Task brief | With the line containing "RPBE -1.6 eV" as the start and the line containing "monoclinic Co2NiGeSn2 (Cm)" as the end, transcribe that span of the entries below exactly, including both.

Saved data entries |
Formula, Space group, Functional, Result
CuFe6Ga5 (0001) surface, "R-3m, no. 166", ML-RPBE, ΔE_OH* (RPBE) -0.1 eV
orthorhombic CaFeO3 (121) surface, -, ML-r²SCAN, E_ads(H) from r2SCAN -1.9 eV
TaIr5 (131) surface, "Cmmm, no. 65", an ML model of the study of adsorption in HSE06+D4 (starting from r²SCAN's structures), H adsorption energy (HSE06+D4) -0.9 eV
NaBaAgGeS4 (121) surface, "I-4, no. 82", ML-RPBE, ΔE_CO* (RPBE) -0.3 eV
Co5Ni2Rh2 (010) surface, "P-1, no. 2", ML-RPBE, Ead of O using RPBE 0.2 eV
Zr3Ti3Hg4N2 (100) surface, "P21/c, no. 14", ML-RPBE, Ead of H using RPBE -0.5 eV
Sc12ZrSn3 (100) surface, "P4/mmm, no. 123", ML-r²SCAN, E_ads(H) from r2SCAN -1.2 eV
Mg2Si5Ir7Pt (110) surface, "P2, no. 3", ML-r²SCAN, E_ads(S) from r2SCAN -1.8 eV
YPt2In (111) surface, "Amm2, no. 38", ML-r²SCAN, E_ads(H) from r2SCAN -0.5 eV
HfTi2N3 (10-11) surface, "P63/mmc, no. 194", ML-r²SCAN, E_ads(H) from r2SCAN -1.3 eV
Tl3Mo3Ir15Pt9Rh4 (12-32) surface, "R3, no. 146", ML-RPBE, ΔE_OH* (RPBE) 0.0 eV
GaAl3B5 (10-14) surface, "P-3m1, no. 164", ML-RPBE, Ead of O using RPBE -1.6 eV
Ca2ZnSb2 (RT): ML-estimated bulk modulus = 44.0 GPa
SnO5CZr3Cl2 (RT): ML-estimated electron affinity EA = 3.91 eV
La0.97Gd0.03Fe2BiO6 (RT): ML-estimated band gap energy = 2.2 eV
BaNdCoO4 (RT): ML-estimated thermal expansion coefficient = 0.9 10⁻⁶/K
Ba2Tl7Pt (RT): ML-estimated volume per atom V₀ = 29.6 Å³ per atom
Hf3AlZrN (RT): ML-estimated Debye temperature = 307 K
Mo0.92W0.08Se2 (RT): ML-estimated band gap energy = 1.6 eV
BaSiP (RT): ML-estimated thermal conductivity κ = 1.32 W/(m K)
Ni0.481La0.1Fe2.414O4 (RT): ML-estimated highest phonon frequency = 20.5 THz
SrGe2Ir2 (I4/mmm, tetragonal) (RT): ML-estimated lattice constant c = 8.81 ångströms
La3Ga3Sn2O13 (RT): ML-estimated elastic constant C44 = 75 GPa
Br5Sb (RT): ML-estimated temperature of fusion = 330 kelvin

Estimates from a network trained on simulations for known or invented materials (not first-principles results).

orthorhombic NdAuPd (Pnma) by ML-r²SCAN => elastic constant (C66) 30.9 GPa
monoclinic Co2NiGeSn2 (Cm) by ML-r²SCAN => lead of parallel spins over the best other order -4 meV per magnetic atom
monoclinic Li2TiSb2Se6 (C2/m) by ML-r2SCAN+rVV10 shifted to the HSE06 gap => direct absorption at 589 nm 34.9 per μm
monoclinic HfSn(TaO4)2 (C2/m) by ML-HSE06 => refractive index 2.17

Written answer |
GaAl3B5 (10-14) surface, "P-3m1, no. 164", ML-RPBE, Ead of O using RPBE -1.6 eV
Ca2ZnSb2 (RT): ML-estimated bulk modulus = 44.0 GPa
SnO5CZr3Cl2 (RT): ML-estimated electron affinity EA = 3.91 eV
La0.97Gd0.03Fe2BiO6 (RT): ML-estimated band gap energy = 2.2 eV
BaNdCoO4 (RT): ML-estimated thermal expansion coefficient = 0.9 10⁻⁶/K
Ba2Tl7Pt (RT): ML-estimated volume per atom V₀ = 29.6 Å³ per atom
Hf3AlZrN (RT): ML-estimated Debye temperature = 307 K
Mo0.92W0.08Se2 (RT): ML-estimated band gap energy = 1.6 eV
BaSiP (RT): ML-estimated thermal conductivity κ = 1.32 W/(m K)
Ni0.481La0.1Fe2.414O4 (RT): ML-estimated highest phonon frequency = 20.5 THz
SrGe2Ir2 (I4/mmm, tetragonal) (RT): ML-estimated lattice constant c = 8.81 ångströms
La3Ga3Sn2O13 (RT): ML-estimated elastic constant C44 = 75 GPa
Br5Sb (RT): ML-estimated temperature of fusion = 330 kelvin

Estimates from a network trained on simulations for known or invented materials (not first-principles results).

orthorhombic NdAuPd (Pnma) by ML-r²SCAN => elastic constant (C66) 30.9 GPa
monoclinic Co2NiGeSn2 (Cm) by ML-r²SCAN => lead of parallel spins over the best other order -4 meV per magnetic atom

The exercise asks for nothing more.